Exercise —
Transcribe only part of the material below: the lines from the one containing "At the r²SCAN level, orthorhombic" through the one containing "According to rev-vdW-DF2, monoclinic", inclusive, exactly as written.

Provided records —

First-principles data

According to r²SCAN, trigonal ZnTbSbTe in P3m1 (remark: 4f moments left out) has a magnetic moment of 0.00 Bohr magnetons per atom.

At the HSE level, monoclinic BeAsP in P2_1 shows a magnetic moment of 0.00 Bohr magnetons per atom.

According to HSE, KBiO2 in C2/c has a magnetic moment of 0.00 Bohr magnetons per atom.

At the r²SCAN level, Tl3AgO2 in Ibam shows a magnetic moment of 0.00 Bohr magnetons per atom.

At the r²SCAN+rVV10 level, monoclinic BiAgBr4 in P2/c shows a magnetic moment of 0.00 Bohr magnetons per atom.

At the r²SCAN+rVV10 level, ScZrTe2 in P-3m1 shows a magnetic moment of 0.00 Bohr magnetons per atom.

According to r²SCAN, tetragonal Co4MgGe6 in I-42m has a magnetic moment of 0.00 Bohr magnetons per atom.

According to r²SCAN+rVV10, orthorhombic LaBO3 in Pnma has a magnetic moment of 0.00 Bohr magnetons per atom.

At the rev-vdW-DF2 level, tetragonal SnZrTe in P4/nmm shows a magnetic moment of 0.00 Bohr magnetons per atom.

According to r²SCAN, anti-CdI2-type Ti2O has a magnetic moment of 0.00 Bohr magnetons per atom.

At the r²SCAN+rVV10 level, orthorhombic GaInHgSe2 in Pmn2_1 shows a magnetic moment of 0.00 Bohr magnetons per atom.

According to HSE, CsAgPdCl6 in F-43m has a magnetic moment of 0.00 Bohr magnetons per atom.

According to r²SCAN+rVV10, LiLaI2 in P63/mmc has a magnetic moment of 0.00 Bohr magnetons per atom.

According to GGA-PBE, tetragonal Au2Ag2Ba3Li2 in I4/mmm has a magnetic moment of 0.00 Bohr magnetons per atom.

According to r²SCAN+rVV10, α-TiNI in Pmmn has a magnetic moment of 0.00 Bohr magnetons per atom.

According to GGA-PBEsol, hexagonal Mo9Ti5P7 in P-6 has a magnetic moment of 0.00 Bohr magnetons per atom.

According to HSE, tetragonal Ga2ZnGeN4 in I-42m has a magnetic moment of 0.00 Bohr magnetons per atom.

According to r²SCAN, LuHfO3F in P-1 has a magnetic moment of 0.00 Bohr magnetons per atom.

At the r²SCAN level, hexagonal YPrCl6 in P-6 (remark: 4f moments left out) shows a magnetic moment of 0.00 Bohr magnetons per atom.

At the r²SCAN level, monoclinic IrScPr2O6 in P2_1/c (remark: 4f moments left out) shows a magnetic moment of 0.00 Bohr magnetons per atom.

At the r²SCAN level, orthorhombic TlNaO in Pnma shows a magnetic moment of 0.00 Bohr magnetons per atom.

According to HSE, delafossite CuAlO2 in R-3m has a magnetic moment of 0.00 Bohr magnetons per atom.

According to rev-vdW-DF2, monoclinic AlIBr4 in C2 has a magnetic moment of 0.00 Bohr magnetons per atom.

According to r²SCAN, ScMgCu4 in F-43m has a magnetic moment of 0.00 Bohr magnetons per atom.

Solution to the exercise —
At the r²SCAN level, orthorhombic TlNaO in Pnma shows a magnetic moment of 0.00 Bohr magnetons per atom.

According to HSE, delafossite CuAlO2 in R-3m has a magnetic moment of 0.00 Bohr magnetons per atom.

According to rev-vdW-DF2, monoclinic AlIBr4 in C2 has a magnetic moment of 0.00 Bohr magnetons per atom.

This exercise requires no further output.